▶ [Work to complete]: Below are the entries. Transcribe exactly the lines from the one with "O 0.025 1.738 31.103" through the one with "O 1.493 10.322 36.557", ends included, and leave out all others.

▶ [Input material]:
Relaxed structures: I41/a NbO2(100) on Imma MgB7(011)

1 cell of NbO2(100) on 2 of MgB7(011), with [001] along [100]; the film is strained by −0.5% and −3.6% in the plane and +1.2% along its normal. The learned potential PET-MAD placed the film on the substrate, for up to three pairs of terminations. DFT then relaxed up to 6 Å on each side of the interface, with the rest of the substrate held and the rest of the film rigid, and the same atoms of each slab alone.

The interface (168 B, 24 Mg, 64 Nb and 128 O atoms), relaxed in r2SCAN+rVV10:
384
Lattice="5.9545 0 0 0 13.1902 0 0 0 60.48" pbc="T T F"
B 1.6 0.401 7.346
B 4.358 0.41 7.347
B 2.128 2.179 7.302
B 3.829 2.177 7.297
B 1.381 7.005 7.347
B 4.578 6.996 7.346
B 0.851 8.772 7.297
B 5.105 8.774 7.302
Mg 3 4.418 7.445
Mg 0.023 11.013 7.445
B 5.952 5.987 7.587
B 2.975 12.582 7.587
B 0.001 0.289 7.877
B 2.978 6.884 7.877
B 2.978 1.001 8.222
B 0.001 7.596 8.222
B 0.91 2.99 8.272
B 5.045 2.989 8.273
B 2.068 9.584 8.273
B 3.888 9.585 8.272
B 0.002 4.529 8.512
B 2.979 11.124 8.512
B 5.954 1.719 9.095
B 2.977 8.314 9.095
B 1.452 4.094 9.552
B 4.506 4.096 9.555
Mg 1.512 6.505 9.644
Mg 4.441 6.507 9.645
B 1.529 10.691 9.555
B 4.429 10.69 9.552
Mg 1.464 13.102 9.645
Mg 4.489 13.1 9.644
B 2.978 4.867 9.688
B 0.001 11.462 9.688
B 1.466 2.366 9.94
B 4.488 2.367 9.942
B 1.511 8.962 9.942
B 4.444 8.961 9.94
B 2.978 1.473 9.987
B 0.001 8.069 9.987
B 0.001 4.807 10.36
B 2.978 11.402 10.36
B 0.001 1.979 10.935
B 2.978 8.574 10.935
B 0.92 3.521 11.206
B 5.037 3.521 11.207
B 0 6.387 11.248
B 2.059 10.116 11.207
B 3.897 10.116 11.206
B 2.977 12.982 11.248
B 2.977 5.556 11.289
B 0 12.151 11.289
B 0 0.638 12.022
B 2.977 7.233 12.022
B 1.506 6.164 12.144
B 4.448 6.164 12.144
B 1.471 12.759 12.144
B 4.484 12.759 12.144
Mg 2.977 1.877 12.198
Mg 0 8.472 12.198
B 2.05 4.406 12.294
B 3.904 4.406 12.294
B 0.927 11.001 12.294
B 5.027 11.001 12.294
B 0.927 0.485 13.564
B 5.027 0.485 13.564
B 2.05 7.08 13.564
B 3.904 7.08 13.564
Mg 0 3.014 13.661
B 1.506 5.321 13.714
B 4.448 5.321 13.714
Mg 2.977 9.609 13.661
B 1.471 11.916 13.714
B 4.484 11.916 13.714
B 2.977 4.253 13.836
B 0 10.848 13.836
B 0 5.15 14.572
B 2.977 5.938 14.584
B 2.977 11.745 14.572
B 0 12.534 14.584
B 2.05 1.345 14.672
B 3.904 1.345 14.672
B 0.927 7.94 14.672
B 5.027 7.94 14.672
B 2.977 2.877 14.905
B 0 9.472 14.905
B 2.977 0.075 15.526
B 0 6.67 15.526
B 1.506 2.495 15.91
B 4.448 2.495 15.91
B 1.471 9.09 15.91
B 4.483 9.09 15.91
B 0 3.369 15.956
B 2.977 9.964 15.956
Mg 1.489 4.928 16.124
Mg 4.466 4.928 16.124
Mg 1.489 11.523 16.124
Mg 4.466 11.523 16.124
B 1.506 0.765 16.339
B 4.448 0.765 16.339
B 2.977 6.487 16.293
B 1.471 7.36 16.339
B 4.483 7.36 16.339
B 0 13.082 16.293
B 2.977 3.185 16.723
B 0 9.78 16.723
B 2.977 0.383 17.344
B 0 6.978 17.344
B 2.05 1.915 17.577
B 3.904 1.915 17.577
B 0.927 8.51 17.577
B 5.027 8.51 17.577
B 0 3.917 17.665
B 2.977 4.706 17.677
B 2.977 10.512 17.665
B 0 11.301 17.677
B 0 5.603 18.413
B 2.977 12.198 18.413
B 1.471 4.534 18.535
B 4.483 4.534 18.535
B 1.506 11.129 18.535
B 4.448 11.129 18.535
Mg 0 0.247 18.588
Mg 2.977 6.842 18.588
B 0.927 2.775 18.685
B 5.027 2.775 18.685
B 2.05 9.371 18.685
B 3.904 9.371 18.685
B 0.927 5.45 19.955
B 5.027 5.45 19.955
B 2.05 12.045 19.955
B 3.904 12.045 19.955
Mg 2.977 1.383 20.051
B 1.471 3.691 20.105
B 4.484 3.691 20.105
Mg 0 7.979 20.051
B 1.506 10.286 20.105
B 4.448 10.286 20.105
B 0 2.623 20.226
B 2.977 9.218 20.226
B 2.973 3.515 21.005
B 0.002 4.278 20.958
B 2.048 6.334 21.036
B 3.904 6.328 21.035
B 0.004 10.11 21.006
B 2.975 10.872 20.957
B 0.929 12.929 21.037
B 5.028 12.923 21.036
B -0.001 1.269 21.258
B 2.978 7.864 21.256
B 2.975 5.055 21.907
B 0.002 11.65 21.908
B 1.468 0.911 22.27
B 4.476 0.903 22.26
B 1.509 7.506 22.268
B 4.456 7.498 22.259
B 2.973 1.769 22.381
B 0.005 8.364 22.379
Mg 1.478 3.345 22.633
Mg 4.45 3.371 22.635
B 5.952 5.024 22.564
Mg 1.498 9.941 22.634
Mg 4.481 9.965 22.635
B 2.979 11.621 22.56
B 1.528 5.781 22.7
B 4.437 5.775 22.698
B 1.448 12.376 22.702
B 4.496 12.37 22.698
B 5.943 1.573 23.058
B 2.989 8.167 23.055
B 2.987 5.385 23.737
B 5.945 11.979 23.738
B 5.052 0.329 23.848
B 3.88 6.925 23.847
B 0.872 0.339 23.868
B 2.105 6.935 23.865
B 2.946 2.231 24.245
B 0.03 8.827 24.244
B 5.915 2.943 24.311
B 3.016 9.533 24.312
B 2.956 3.953 24.822
B 0.021 10.547 24.823
B 4.221 1.185 25.026
B 1.52 3.01 25.025
B 4.349 3.037 25.014
Mg 0.584 5.29 25.044
B 4.708 7.781 25.026
B 1.456 9.605 25.025
B 4.582 9.632 25.014
Mg 2.424 11.881 25.038
B 1.669 1.168 25.135
B 1.31 7.765 25.133
O 4.293 0.539 26.279
O 4.636 7.133 26.278
O 1.65 0.451 26.358
O 1.327 7.039 26.352
O 0.112 4.864 27.078
O 2.871 11.461 27.076
Nb 1.791 3.497 27.321
Nb 1.189 10.096 27.322
O 2.869 5.117 27.46
O 0.105 11.714 27.459
O 0.045 2.34 27.579
O 2.932 8.932 27.578
Nb 5.759 0.39 27.745
Nb 4.466 3.698 27.686
Nb 3.173 6.984 27.745
Nb 4.47 10.288 27.685
Nb 3.122 0.172 27.844
Nb 5.808 6.764 27.841
O 3.07 2.137 27.864
O 5.868 8.73 27.857
O 1.436 0.265 29.115
O 1.54 6.859 29.115
O 4.541 0.377 29.312
O 4.392 6.976 29.314
O 1.455 3.777 29.426
O 1.523 10.373 29.425
O 4.45 3.763 29.585
O 4.483 10.354 29.585
Nb 0.198 3.66 31.008
Nb 2.782 3.876 30.999
Nb 2.779 10.255 31.008
Nb 0.195 10.471 30.998
Nb 1.635 0.371 31.053
O 0.025 1.738 31.103
O 2.989 1.909 31.055
O 5.77 5.556 31.13
Nb 1.344 6.964 31.051
O 2.951 8.332 31.104
O 5.947 8.503 31.058
O 3.161 12.151 31.126
O 3.038 5.754 31.163
O 5.896 12.35 31.163
Nb 4.346 0.492 31.35
Nb 4.587 7.088 31.349
O 4.455 3.698 32.417
O 4.476 10.288 32.414
O 1.536 3.728 32.607
O 1.442 10.331 32.606
O 1.443 0.369 33.039
O 1.535 6.957 33.04
O 4.476 0.397 33.227
O 4.457 6.995 33.231
Nb 4.597 3.661 34.302
Nb 4.335 10.25 34.302
O 3 2.382 34.536
O 3.017 4.945 34.54
O 5.846 5.161 34.526
O 3.048 8.786 34.548
O 5.939 8.979 34.536
O 5.908 11.544 34.536
O 3.104 11.757 34.522
Nb 0.179 0.238 34.625
Nb 2.786 0.487 34.62
O 5.863 2.186 34.554
Nb 1.327 3.677 34.634
Nb 2.802 6.832 34.624
Nb 0.194 7.085 34.619
Nb 1.649 10.29 34.634
O 4.458 0.36 36.013
O 4.472 6.964 36.012
O 1.467 0.397 36.152
O 1.514 6.986 36.15
O 4.442 3.713 36.42
O 4.492 10.3 36.417
O 1.484 3.719 36.559
O 1.493 10.322 36.557
Nb 4.309 0.386 37.935
Nb 5.758 3.612 37.95
Nb 3.151 3.863 37.945
Nb 4.626 7.004 37.934
Nb 3.173 10.213 37.95
Nb 5.779 10.458 37.945
O 0.009 1.717 38.031
O 2.932 1.903 38.018
O 0.128 5.533 38.044
O 2.932 5.748 38.032
O 2.964 8.315 38.033
O 0.074 8.504 38.018
O 2.831 12.125 38.05
O 0.058 12.343 38.037
Nb 1.622 0.454 38.267
Nb 1.36 7.042 38.266
O 1.499 3.693 39.339
O 1.477 10.293 39.342
O 4.419 3.736 39.531
O 4.514 10.323 39.532
O 4.513 0.362 39.965
O 4.42 6.964 39.964
O 1.48 0.4 40.155
O 1.499 6.992 40.152
Nb 1.358 3.655 41.227
Nb 1.619 10.256 41.227
O 0.127 5.162 41.447
Nb 5.779 0.236 41.549
Nb 3.171 0.49 41.544
O 0.071 2.191 41.473
O 2.961 2.384 41.461
O 2.931 4.949 41.461
Nb 3.156 6.833 41.55
Nb 5.763 7.082 41.544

▶ [Output below]:
O 0.025 1.738 31.103
O 2.989 1.909 31.055
O 5.77 5.556 31.13
Nb 1.344 6.964 31.051
O 2.951 8.332 31.104
O 5.947 8.503 31.058
O 3.161 12.151 31.126
O 3.038 5.754 31.163
O 5.896 12.35 31.163
Nb 4.346 0.492 31.35
Nb 4.587 7.088 31.349
O 4.455 3.698 32.417
O 4.476 10.288 32.414
O 1.536 3.728 32.607
O 1.442 10.331 32.606
O 1.443 0.369 33.039
O 1.535 6.957 33.04
O 4.476 0.397 33.227
O 4.457 6.995 33.231
Nb 4.597 3.661 34.302
Nb 4.335 10.25 34.302
O 3 2.382 34.536
O 3.017 4.945 34.54
O 5.846 5.161 34.526
O 3.048 8.786 34.548
O 5.939 8.979 34.536
O 5.908 11.544 34.536
O 3.104 11.757 34.522
Nb 0.179 0.238 34.625
Nb 2.786 0.487 34.62
O 5.863 2.186 34.554
Nb 1.327 3.677 34.634
Nb 2.802 6.832 34.624
Nb 0.194 7.085 34.619
Nb 1.649 10.29 34.634
O 4.458 0.36 36.013
O 4.472 6.964 36.012
O 1.467 0.397 36.152
O 1.514 6.986 36.15
O 4.442 3.713 36.42
O 4.492 10.3 36.417
O 1.484 3.719 36.559
O 1.493 10.322 36.557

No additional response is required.